## Work instructions
Word for word, restate the lines from the one holding "0.4 J/m^2 \\" through the end of the data below, including both endpoints and nothing more.

## Exercise input
↓↓↓
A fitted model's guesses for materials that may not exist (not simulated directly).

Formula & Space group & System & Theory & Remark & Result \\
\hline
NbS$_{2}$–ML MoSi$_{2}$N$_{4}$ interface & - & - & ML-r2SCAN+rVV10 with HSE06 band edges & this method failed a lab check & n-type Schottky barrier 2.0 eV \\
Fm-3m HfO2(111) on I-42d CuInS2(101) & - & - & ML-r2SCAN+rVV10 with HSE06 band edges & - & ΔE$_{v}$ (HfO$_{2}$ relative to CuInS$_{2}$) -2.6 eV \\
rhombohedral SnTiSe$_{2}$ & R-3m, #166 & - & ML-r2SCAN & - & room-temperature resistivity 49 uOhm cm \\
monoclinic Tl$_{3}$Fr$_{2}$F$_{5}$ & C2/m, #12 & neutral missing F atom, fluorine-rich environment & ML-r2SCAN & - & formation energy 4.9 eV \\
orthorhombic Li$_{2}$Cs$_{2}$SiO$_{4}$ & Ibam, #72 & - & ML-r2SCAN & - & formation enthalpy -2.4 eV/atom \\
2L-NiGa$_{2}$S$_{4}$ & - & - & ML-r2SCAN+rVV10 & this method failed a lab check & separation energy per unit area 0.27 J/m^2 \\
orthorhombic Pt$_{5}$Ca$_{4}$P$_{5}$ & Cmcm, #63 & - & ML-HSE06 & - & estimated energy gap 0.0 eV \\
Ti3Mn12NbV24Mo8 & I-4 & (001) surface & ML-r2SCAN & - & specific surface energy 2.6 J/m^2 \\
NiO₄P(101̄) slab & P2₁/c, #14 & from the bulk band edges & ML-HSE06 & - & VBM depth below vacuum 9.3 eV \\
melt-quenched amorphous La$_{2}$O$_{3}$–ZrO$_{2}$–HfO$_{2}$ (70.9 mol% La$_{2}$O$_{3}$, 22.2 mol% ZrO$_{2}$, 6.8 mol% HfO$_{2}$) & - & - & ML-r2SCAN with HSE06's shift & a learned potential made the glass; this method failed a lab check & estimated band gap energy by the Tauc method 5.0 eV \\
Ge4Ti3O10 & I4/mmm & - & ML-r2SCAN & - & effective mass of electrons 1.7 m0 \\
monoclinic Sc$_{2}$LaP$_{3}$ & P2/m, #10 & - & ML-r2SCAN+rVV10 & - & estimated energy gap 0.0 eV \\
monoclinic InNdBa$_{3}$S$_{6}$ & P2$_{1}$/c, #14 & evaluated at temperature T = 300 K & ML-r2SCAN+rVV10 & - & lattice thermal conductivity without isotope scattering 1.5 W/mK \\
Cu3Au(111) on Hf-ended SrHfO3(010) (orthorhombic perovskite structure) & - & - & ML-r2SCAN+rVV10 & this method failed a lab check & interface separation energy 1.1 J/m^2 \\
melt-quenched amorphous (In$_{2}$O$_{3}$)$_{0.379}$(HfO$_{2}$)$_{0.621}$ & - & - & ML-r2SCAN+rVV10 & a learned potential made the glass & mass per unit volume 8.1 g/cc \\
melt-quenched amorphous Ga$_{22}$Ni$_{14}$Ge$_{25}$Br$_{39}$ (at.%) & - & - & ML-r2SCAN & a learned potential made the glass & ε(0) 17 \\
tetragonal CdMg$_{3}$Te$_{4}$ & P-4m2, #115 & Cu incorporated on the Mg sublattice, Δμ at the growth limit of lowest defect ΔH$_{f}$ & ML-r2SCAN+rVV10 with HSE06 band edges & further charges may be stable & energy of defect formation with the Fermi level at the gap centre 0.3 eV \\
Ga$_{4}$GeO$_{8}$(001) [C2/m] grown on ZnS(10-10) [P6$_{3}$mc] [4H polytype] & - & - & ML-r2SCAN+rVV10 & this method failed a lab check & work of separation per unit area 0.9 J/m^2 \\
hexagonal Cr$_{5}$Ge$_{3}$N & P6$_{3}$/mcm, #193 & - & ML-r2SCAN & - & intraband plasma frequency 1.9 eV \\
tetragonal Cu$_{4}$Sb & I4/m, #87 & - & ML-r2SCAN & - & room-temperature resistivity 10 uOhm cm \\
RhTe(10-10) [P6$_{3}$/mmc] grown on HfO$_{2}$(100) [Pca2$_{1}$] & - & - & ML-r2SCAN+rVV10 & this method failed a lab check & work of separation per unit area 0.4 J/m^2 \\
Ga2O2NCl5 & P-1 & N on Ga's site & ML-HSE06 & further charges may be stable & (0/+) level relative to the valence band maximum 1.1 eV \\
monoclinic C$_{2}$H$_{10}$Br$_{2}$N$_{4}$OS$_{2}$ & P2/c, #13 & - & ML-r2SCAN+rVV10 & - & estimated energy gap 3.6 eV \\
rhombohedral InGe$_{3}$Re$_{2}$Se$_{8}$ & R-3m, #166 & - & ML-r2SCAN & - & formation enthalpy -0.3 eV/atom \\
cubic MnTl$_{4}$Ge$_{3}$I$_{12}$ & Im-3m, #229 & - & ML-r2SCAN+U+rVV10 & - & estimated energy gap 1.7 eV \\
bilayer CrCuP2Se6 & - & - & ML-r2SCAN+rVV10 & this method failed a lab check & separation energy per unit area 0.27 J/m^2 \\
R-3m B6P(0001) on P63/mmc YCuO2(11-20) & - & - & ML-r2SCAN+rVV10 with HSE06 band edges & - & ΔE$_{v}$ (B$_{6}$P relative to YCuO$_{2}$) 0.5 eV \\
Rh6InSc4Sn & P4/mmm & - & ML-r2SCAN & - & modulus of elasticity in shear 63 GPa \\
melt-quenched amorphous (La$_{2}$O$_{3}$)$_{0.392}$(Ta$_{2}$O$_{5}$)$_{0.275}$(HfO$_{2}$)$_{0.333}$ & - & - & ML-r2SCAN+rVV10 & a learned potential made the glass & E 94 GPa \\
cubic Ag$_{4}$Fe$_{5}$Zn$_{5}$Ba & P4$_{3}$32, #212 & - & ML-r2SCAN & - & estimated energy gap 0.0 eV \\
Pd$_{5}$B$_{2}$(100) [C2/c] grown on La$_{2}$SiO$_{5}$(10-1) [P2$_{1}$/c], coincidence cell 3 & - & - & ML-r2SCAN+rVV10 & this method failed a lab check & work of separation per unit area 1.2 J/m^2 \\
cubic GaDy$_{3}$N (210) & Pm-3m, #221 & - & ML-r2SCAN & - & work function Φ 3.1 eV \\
↑↑↑
## Solution for this exercise
RhTe(10-10) [P6$_{3}$/mmc] grown on HfO$_{2}$(100) [Pca2$_{1}$] & - & - & ML-r2SCAN+rVV10 & this method failed a lab check & work of separation per unit area 0.4 J/m^2 \\
Ga2O2NCl5 & P-1 & N on Ga's site & ML-HSE06 & further charges may be stable & (0/+) level relative to the valence band maximum 1.1 eV \\
monoclinic C$_{2}$H$_{10}$Br$_{2}$N$_{4}$OS$_{2}$ & P2/c, #13 & - & ML-r2SCAN+rVV10 & - & estimated energy gap 3.6 eV \\
rhombohedral InGe$_{3}$Re$_{2}$Se$_{8}$ & R-3m, #166 & - & ML-r2SCAN & - & formation enthalpy -0.3 eV/atom \\
cubic MnTl$_{4}$Ge$_{3}$I$_{12}$ & Im-3m, #229 & - & ML-r2SCAN+U+rVV10 & - & estimated energy gap 1.7 eV \\
bilayer CrCuP2Se6 & - & - & ML-r2SCAN+rVV10 & this method failed a lab check & separation energy per unit area 0.27 J/m^2 \\
R-3m B6P(0001) on P63/mmc YCuO2(11-20) & - & - & ML-r2SCAN+rVV10 with HSE06 band edges & - & ΔE$_{v}$ (B$_{6}$P relative to YCuO$_{2}$) 0.5 eV \\
Rh6InSc4Sn & P4/mmm & - & ML-r2SCAN & - & modulus of elasticity in shear 63 GPa \\
melt-quenched amorphous (La$_{2}$O$_{3}$)$_{0.392}$(Ta$_{2}$O$_{5}$)$_{0.275}$(HfO$_{2}$)$_{0.333}$ & - & - & ML-r2SCAN+rVV10 & a learned potential made the glass & E 94 GPa \\
cubic Ag$_{4}$Fe$_{5}$Zn$_{5}$Ba & P4$_{3}$32, #212 & - & ML-r2SCAN & - & estimated energy gap 0.0 eV \\
Pd$_{5}$B$_{2}$(100) [C2/c] grown on La$_{2}$SiO$_{5}$(10-1) [P2$_{1}$/c], coincidence cell 3 & - & - & ML-r2SCAN+rVV10 & this method failed a lab check & work of separation per unit area 1.2 J/m^2 \\
cubic GaDy$_{3}$N (210) & Pm-3m, #221 & - & ML-r2SCAN & - & work function Φ 3.1 eV \\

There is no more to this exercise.